▸ Brief: Every line with "hypothetical" in it must be copied from the data.

▸ Extracted information:
###

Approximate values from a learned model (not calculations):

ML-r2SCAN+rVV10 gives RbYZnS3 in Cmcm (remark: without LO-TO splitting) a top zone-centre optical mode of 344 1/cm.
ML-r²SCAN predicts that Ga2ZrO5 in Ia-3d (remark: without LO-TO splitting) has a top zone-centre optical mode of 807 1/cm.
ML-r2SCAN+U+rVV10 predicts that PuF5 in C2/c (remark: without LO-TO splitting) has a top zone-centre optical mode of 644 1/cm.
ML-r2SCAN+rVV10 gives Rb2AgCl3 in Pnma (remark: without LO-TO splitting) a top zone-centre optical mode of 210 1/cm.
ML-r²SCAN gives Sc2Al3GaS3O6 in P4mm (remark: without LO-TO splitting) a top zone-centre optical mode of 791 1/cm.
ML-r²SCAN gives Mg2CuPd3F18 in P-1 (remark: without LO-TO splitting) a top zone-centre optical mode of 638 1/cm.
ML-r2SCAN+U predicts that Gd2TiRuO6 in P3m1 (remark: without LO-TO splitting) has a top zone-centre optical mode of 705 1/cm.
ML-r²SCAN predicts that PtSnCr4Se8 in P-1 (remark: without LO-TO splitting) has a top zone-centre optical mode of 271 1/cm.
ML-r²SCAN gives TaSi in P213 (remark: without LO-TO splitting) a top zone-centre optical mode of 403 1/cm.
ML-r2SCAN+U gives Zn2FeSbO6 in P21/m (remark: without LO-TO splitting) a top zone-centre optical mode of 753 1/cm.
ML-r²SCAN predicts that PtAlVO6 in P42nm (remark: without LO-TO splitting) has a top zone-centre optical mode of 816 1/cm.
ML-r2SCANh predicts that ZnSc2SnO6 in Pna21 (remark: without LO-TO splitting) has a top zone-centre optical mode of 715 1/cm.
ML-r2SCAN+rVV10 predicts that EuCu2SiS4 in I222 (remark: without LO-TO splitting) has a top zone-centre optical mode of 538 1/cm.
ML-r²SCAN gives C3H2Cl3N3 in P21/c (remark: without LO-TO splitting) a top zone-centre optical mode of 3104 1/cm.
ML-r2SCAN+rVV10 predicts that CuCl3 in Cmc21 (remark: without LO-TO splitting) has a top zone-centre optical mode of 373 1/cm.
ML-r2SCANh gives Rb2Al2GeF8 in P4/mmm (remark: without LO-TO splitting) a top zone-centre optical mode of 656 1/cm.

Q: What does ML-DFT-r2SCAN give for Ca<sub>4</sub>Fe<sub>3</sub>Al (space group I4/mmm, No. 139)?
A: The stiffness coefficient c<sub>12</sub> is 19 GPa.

###

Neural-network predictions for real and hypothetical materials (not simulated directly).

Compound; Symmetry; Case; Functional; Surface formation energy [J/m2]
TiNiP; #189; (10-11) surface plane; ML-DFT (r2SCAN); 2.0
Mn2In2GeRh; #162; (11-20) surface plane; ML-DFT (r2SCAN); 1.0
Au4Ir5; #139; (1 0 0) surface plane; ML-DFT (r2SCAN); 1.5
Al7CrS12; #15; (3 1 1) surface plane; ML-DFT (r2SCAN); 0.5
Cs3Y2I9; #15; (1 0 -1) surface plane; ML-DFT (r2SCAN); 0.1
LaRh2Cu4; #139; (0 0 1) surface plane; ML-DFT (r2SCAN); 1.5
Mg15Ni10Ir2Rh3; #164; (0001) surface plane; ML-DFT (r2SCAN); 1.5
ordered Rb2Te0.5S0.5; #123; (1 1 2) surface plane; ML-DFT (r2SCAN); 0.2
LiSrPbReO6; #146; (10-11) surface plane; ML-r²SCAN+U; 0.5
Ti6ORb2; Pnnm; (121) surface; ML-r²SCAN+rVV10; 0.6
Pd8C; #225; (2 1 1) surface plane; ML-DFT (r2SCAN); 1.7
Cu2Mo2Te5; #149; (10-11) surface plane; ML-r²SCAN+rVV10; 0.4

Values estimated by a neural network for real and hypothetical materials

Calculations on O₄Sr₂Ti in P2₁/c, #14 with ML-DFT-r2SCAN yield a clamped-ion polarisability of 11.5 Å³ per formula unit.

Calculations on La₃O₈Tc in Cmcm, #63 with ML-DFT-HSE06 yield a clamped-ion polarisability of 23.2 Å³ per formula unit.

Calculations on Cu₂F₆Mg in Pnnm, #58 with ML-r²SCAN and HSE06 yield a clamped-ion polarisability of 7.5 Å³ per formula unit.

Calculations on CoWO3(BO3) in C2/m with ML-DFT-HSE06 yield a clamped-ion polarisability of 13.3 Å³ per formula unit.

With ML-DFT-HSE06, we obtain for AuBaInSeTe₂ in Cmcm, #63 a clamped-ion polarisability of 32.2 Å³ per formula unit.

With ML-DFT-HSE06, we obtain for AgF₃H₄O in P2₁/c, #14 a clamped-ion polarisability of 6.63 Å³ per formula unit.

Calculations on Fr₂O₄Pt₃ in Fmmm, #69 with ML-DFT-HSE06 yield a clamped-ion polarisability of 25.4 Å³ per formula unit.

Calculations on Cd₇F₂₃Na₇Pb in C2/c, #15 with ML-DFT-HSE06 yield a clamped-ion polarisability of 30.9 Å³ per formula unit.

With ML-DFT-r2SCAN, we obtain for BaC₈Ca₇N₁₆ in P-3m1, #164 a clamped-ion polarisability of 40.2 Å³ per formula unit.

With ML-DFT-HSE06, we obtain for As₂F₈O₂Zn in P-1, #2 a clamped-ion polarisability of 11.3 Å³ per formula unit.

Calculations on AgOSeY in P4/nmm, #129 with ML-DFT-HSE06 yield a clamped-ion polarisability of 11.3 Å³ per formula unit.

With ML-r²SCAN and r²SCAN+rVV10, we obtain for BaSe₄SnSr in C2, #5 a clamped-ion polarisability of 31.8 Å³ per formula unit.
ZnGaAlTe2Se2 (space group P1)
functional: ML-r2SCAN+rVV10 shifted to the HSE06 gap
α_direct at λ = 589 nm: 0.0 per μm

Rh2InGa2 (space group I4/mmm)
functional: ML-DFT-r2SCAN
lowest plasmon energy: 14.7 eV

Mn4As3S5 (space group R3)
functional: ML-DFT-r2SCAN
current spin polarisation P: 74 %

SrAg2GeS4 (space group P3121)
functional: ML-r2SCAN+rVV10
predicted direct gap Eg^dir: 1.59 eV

###

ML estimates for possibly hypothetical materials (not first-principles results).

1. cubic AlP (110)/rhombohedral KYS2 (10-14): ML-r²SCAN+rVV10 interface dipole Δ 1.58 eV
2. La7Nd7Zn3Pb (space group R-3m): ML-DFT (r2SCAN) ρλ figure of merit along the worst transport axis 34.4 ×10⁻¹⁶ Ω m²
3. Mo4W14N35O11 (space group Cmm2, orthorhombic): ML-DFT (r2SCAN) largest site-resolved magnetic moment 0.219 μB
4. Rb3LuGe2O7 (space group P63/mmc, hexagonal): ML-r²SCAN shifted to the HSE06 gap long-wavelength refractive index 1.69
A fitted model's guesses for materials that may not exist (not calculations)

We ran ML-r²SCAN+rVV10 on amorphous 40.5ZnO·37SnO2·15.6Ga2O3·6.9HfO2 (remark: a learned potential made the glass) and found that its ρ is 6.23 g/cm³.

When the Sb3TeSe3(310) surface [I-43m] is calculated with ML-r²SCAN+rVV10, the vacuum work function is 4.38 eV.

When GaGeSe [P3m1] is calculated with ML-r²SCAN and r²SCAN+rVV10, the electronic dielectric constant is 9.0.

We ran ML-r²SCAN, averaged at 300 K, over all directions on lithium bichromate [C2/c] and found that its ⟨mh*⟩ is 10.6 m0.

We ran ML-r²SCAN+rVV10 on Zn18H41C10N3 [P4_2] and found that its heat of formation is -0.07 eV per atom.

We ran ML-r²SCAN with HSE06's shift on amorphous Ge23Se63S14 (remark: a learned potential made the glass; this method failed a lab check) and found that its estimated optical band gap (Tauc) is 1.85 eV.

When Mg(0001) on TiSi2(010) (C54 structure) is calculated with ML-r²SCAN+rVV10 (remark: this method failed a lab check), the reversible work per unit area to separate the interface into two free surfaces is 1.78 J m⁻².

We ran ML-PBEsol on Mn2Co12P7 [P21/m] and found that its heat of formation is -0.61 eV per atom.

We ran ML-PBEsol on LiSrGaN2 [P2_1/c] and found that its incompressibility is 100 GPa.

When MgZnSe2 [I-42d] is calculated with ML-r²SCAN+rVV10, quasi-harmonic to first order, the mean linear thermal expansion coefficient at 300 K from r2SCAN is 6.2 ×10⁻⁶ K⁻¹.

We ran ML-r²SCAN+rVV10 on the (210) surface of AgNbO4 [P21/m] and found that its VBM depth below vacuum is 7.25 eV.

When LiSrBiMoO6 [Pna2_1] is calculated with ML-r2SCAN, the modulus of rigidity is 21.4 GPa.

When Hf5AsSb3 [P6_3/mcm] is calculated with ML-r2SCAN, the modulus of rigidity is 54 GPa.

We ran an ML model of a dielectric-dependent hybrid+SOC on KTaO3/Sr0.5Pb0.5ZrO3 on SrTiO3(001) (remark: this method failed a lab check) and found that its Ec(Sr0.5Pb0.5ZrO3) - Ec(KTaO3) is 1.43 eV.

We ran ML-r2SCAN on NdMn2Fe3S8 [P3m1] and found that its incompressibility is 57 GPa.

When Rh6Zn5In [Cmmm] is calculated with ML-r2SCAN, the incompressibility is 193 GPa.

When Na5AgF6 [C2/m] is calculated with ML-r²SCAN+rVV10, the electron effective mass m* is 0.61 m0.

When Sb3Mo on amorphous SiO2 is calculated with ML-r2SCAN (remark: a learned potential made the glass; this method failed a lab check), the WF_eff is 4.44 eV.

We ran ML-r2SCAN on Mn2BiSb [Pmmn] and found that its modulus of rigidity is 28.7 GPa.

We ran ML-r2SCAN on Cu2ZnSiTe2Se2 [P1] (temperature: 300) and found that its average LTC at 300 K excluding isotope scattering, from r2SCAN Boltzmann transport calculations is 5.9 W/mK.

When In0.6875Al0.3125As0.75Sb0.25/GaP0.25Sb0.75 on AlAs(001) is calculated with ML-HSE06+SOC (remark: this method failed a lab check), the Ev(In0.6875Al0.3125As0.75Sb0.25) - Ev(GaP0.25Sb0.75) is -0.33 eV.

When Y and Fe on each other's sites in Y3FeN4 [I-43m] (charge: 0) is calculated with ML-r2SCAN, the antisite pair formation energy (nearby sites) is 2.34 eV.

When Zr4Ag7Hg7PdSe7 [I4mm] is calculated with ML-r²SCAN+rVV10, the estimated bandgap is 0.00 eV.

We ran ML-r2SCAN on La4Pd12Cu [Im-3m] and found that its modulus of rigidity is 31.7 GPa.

###

▸ Completed task:
Neural-network predictions for real and hypothetical materials (not simulated directly).
Values estimated by a neural network for real and hypothetical materials
ML estimates for possibly hypothetical materials (not first-principles results).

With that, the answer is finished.